(WORK TASK) In the entries below, find each line with the string "structure" and copy it.

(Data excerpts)
* * *
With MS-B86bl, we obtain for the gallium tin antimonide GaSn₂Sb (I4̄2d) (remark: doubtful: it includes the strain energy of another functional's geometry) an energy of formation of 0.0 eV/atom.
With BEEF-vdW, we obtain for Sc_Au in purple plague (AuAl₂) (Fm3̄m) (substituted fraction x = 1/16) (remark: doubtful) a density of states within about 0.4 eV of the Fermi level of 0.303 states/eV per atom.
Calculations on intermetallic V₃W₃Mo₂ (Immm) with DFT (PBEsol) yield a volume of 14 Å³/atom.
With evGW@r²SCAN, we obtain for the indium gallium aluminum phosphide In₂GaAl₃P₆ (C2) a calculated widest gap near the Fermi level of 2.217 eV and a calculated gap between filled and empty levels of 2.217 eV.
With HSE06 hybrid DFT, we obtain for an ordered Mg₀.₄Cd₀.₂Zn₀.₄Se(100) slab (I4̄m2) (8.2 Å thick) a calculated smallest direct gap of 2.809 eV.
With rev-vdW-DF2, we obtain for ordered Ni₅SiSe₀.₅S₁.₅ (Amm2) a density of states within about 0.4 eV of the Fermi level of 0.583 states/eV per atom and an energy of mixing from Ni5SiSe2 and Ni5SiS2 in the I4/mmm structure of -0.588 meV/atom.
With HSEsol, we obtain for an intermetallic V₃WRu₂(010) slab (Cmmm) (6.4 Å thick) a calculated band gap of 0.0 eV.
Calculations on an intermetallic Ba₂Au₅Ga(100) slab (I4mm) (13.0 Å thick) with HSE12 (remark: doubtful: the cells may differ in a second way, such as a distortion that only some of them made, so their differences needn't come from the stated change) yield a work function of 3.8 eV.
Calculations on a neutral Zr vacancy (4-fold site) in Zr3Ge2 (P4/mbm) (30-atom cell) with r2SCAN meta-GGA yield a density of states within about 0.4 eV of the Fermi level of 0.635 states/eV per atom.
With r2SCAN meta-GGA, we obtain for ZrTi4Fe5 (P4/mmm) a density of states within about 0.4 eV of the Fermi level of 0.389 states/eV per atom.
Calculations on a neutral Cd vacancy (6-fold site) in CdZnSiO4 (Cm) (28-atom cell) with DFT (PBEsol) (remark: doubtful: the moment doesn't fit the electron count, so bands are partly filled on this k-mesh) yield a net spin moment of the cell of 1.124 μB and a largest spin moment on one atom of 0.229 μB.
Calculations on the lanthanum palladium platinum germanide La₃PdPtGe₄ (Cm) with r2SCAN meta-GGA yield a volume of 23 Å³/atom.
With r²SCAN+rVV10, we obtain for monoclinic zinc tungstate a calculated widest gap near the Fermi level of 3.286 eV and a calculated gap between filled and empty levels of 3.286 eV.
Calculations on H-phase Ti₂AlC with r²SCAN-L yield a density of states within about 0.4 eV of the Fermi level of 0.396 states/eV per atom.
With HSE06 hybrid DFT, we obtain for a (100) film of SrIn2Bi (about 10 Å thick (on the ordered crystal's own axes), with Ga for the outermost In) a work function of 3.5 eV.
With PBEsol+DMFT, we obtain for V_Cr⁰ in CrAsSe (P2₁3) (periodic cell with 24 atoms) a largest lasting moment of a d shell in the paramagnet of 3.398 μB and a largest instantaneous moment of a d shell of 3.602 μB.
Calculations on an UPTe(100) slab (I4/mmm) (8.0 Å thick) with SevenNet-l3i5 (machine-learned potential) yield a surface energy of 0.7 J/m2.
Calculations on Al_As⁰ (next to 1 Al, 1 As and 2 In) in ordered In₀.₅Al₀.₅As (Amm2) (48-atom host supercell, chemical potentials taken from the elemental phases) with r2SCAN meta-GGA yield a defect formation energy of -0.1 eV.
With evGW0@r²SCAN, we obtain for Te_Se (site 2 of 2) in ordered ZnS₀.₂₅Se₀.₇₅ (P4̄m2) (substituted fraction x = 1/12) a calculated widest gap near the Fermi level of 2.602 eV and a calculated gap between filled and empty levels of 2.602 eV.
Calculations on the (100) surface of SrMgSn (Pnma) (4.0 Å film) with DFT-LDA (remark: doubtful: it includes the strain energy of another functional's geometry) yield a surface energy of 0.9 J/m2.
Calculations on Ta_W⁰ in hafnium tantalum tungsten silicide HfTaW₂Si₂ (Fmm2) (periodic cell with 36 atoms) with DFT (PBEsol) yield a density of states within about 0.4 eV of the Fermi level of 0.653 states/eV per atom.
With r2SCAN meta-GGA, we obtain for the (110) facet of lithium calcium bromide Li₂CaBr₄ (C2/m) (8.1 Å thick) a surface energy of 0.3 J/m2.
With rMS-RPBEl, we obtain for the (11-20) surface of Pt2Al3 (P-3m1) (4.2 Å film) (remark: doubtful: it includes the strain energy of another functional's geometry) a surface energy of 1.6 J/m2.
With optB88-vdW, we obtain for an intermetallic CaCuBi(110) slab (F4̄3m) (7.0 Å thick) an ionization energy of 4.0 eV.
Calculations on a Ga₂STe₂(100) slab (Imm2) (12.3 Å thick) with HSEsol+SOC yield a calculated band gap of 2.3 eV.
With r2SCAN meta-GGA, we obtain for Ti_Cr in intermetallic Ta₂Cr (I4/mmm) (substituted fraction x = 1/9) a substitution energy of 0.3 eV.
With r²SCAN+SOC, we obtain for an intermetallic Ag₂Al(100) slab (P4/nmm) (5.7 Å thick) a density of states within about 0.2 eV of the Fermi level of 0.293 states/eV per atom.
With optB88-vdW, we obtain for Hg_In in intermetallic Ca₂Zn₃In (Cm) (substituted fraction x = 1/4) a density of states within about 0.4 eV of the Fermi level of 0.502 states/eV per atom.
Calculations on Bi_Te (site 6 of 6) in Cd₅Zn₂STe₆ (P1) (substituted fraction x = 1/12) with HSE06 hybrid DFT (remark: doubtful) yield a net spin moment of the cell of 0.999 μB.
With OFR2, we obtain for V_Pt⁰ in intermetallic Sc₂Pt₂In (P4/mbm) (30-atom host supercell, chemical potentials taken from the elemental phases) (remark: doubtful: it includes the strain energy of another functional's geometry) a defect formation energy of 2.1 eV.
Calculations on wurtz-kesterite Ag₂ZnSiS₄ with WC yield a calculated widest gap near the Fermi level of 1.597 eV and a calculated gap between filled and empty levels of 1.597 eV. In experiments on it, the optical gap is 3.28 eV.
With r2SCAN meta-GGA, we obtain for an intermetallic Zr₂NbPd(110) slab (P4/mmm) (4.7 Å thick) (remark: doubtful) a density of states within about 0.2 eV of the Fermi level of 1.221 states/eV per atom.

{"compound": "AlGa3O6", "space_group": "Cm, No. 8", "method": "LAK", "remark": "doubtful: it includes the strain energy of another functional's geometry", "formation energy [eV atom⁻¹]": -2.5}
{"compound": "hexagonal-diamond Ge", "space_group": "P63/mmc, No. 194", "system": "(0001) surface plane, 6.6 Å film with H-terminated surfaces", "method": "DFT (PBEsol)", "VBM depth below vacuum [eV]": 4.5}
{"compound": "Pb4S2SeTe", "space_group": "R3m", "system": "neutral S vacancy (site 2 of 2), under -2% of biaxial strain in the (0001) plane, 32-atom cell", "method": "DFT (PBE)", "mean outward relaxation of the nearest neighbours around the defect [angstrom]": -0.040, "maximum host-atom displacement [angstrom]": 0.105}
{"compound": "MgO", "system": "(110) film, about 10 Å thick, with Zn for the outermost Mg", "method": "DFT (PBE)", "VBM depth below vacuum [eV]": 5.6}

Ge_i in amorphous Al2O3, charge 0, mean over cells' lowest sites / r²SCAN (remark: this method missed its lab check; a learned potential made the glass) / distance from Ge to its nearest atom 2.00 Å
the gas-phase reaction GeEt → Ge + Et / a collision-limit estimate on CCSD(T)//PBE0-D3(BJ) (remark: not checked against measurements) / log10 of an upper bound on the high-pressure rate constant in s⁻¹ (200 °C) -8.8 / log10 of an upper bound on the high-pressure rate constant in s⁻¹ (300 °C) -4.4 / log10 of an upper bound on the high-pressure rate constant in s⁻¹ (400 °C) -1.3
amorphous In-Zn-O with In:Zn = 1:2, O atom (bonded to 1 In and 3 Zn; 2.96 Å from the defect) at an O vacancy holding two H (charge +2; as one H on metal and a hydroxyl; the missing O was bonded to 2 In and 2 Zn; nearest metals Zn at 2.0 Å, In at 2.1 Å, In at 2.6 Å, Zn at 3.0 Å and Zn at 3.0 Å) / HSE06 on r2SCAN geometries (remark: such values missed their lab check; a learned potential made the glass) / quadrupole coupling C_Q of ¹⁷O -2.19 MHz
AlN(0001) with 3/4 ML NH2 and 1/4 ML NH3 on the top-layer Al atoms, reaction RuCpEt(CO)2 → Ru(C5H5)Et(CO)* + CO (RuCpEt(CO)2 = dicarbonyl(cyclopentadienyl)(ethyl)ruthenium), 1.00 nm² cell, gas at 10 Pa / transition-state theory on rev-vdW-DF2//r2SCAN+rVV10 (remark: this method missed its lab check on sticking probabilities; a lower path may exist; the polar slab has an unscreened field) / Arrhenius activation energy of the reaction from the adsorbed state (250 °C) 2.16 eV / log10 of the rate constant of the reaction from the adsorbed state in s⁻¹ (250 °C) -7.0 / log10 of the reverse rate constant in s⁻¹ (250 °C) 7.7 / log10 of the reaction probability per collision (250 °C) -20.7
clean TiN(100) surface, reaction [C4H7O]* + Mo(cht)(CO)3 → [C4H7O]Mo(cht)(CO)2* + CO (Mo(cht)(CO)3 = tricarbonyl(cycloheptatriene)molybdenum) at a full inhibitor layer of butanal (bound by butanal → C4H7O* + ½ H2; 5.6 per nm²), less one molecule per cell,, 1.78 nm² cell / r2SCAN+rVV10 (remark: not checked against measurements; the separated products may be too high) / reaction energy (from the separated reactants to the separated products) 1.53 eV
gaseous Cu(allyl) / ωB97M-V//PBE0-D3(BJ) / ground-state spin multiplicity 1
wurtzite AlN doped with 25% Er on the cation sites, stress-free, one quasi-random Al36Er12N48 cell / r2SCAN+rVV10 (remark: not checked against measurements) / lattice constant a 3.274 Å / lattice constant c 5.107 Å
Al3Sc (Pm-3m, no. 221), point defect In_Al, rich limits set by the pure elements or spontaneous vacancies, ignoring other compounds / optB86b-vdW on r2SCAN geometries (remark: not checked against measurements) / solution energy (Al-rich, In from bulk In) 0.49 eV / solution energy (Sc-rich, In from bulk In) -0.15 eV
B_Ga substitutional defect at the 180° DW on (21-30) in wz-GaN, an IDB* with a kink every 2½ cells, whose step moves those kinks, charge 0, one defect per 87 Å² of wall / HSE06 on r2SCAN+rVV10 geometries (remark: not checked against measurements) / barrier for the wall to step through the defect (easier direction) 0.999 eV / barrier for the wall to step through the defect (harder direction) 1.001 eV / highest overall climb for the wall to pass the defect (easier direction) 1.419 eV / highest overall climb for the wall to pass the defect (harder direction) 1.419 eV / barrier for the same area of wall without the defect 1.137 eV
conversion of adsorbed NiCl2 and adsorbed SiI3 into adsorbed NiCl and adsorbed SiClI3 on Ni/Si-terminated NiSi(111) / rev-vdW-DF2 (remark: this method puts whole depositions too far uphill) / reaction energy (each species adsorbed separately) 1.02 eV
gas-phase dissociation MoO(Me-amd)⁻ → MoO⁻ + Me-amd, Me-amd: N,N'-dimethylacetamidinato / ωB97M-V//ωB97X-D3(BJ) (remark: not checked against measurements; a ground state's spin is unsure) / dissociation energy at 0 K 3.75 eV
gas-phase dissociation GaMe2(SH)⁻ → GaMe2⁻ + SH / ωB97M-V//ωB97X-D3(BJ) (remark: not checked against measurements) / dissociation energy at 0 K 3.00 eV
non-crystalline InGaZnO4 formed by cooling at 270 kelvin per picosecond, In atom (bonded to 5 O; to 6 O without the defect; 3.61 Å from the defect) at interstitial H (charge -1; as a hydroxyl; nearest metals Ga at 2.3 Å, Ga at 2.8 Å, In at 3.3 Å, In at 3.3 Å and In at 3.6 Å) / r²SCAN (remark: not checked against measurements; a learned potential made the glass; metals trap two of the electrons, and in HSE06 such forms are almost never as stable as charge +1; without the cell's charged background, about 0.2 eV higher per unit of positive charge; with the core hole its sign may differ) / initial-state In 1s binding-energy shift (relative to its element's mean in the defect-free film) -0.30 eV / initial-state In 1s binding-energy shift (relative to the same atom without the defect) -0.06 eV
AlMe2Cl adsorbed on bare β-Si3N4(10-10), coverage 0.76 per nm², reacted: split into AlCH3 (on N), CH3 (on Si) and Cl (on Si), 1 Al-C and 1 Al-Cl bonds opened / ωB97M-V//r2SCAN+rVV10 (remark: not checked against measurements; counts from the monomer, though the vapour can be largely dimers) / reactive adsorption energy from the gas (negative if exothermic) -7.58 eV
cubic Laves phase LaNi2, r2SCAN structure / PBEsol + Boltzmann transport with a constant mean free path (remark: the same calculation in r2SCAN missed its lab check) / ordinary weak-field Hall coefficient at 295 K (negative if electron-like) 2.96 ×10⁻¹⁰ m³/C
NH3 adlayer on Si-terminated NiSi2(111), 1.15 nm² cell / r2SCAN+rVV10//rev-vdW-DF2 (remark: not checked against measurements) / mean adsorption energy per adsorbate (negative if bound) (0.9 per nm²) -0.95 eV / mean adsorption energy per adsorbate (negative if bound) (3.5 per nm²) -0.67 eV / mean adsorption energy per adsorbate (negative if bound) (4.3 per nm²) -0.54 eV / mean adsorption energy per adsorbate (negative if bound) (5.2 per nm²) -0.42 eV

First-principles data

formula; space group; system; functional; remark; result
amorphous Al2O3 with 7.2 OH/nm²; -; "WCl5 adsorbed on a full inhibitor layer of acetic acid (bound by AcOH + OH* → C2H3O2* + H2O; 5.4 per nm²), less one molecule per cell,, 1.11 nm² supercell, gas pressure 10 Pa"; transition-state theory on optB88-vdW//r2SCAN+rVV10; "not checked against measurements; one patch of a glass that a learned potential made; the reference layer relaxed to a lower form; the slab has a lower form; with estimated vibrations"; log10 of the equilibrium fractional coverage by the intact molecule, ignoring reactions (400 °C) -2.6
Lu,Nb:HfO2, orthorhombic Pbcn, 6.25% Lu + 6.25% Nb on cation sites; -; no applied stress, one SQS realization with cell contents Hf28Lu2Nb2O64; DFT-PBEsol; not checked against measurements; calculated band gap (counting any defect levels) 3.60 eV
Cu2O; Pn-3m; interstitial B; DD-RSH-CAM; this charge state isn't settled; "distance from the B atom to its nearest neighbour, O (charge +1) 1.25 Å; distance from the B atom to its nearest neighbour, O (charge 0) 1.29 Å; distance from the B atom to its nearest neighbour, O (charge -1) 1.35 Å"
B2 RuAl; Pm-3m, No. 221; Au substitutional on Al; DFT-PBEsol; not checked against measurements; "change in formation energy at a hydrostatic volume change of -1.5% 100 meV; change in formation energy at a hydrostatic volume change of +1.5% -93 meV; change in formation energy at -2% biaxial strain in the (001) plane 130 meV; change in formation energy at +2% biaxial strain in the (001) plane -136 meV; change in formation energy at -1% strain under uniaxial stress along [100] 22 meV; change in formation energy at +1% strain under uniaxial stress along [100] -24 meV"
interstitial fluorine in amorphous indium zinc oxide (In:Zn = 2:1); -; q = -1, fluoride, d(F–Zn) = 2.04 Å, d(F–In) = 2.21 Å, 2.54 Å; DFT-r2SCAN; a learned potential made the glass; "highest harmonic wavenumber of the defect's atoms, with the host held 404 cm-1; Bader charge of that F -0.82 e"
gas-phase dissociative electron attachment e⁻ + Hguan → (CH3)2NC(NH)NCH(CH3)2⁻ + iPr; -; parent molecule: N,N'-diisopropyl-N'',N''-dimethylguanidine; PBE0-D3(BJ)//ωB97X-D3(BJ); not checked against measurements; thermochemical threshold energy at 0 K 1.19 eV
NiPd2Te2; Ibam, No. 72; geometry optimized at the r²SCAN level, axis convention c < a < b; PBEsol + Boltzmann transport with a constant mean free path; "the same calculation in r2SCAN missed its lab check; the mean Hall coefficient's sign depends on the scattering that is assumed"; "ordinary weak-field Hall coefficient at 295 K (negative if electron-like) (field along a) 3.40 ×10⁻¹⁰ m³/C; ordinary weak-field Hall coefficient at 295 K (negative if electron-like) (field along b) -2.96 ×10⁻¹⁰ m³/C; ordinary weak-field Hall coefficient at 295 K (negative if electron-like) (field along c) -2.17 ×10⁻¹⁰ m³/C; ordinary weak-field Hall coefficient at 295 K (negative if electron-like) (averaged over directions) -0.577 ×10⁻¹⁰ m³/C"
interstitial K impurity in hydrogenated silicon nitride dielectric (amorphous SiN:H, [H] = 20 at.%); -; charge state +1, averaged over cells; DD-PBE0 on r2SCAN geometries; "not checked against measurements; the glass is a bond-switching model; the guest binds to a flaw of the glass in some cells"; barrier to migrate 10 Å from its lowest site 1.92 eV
* * *
(TASK ANSWER)
With rev-vdW-DF2, we obtain for ordered Ni₅SiSe₀.₅S₁.₅ (Amm2) a density of states within about 0.4 eV of the Fermi level of 0.583 states/eV per atom and an energy of mixing from Ni5SiSe2 and Ni5SiS2 in the I4/mmm structure of -0.588 meV/atom.
cubic Laves phase LaNi2, r2SCAN structure / PBEsol + Boltzmann transport with a constant mean free path (remark: the same calculation in r2SCAN missed its lab check) / ordinary weak-field Hall coefficient at 295 K (negative if electron-like) 2.96 ×10⁻¹⁰ m³/C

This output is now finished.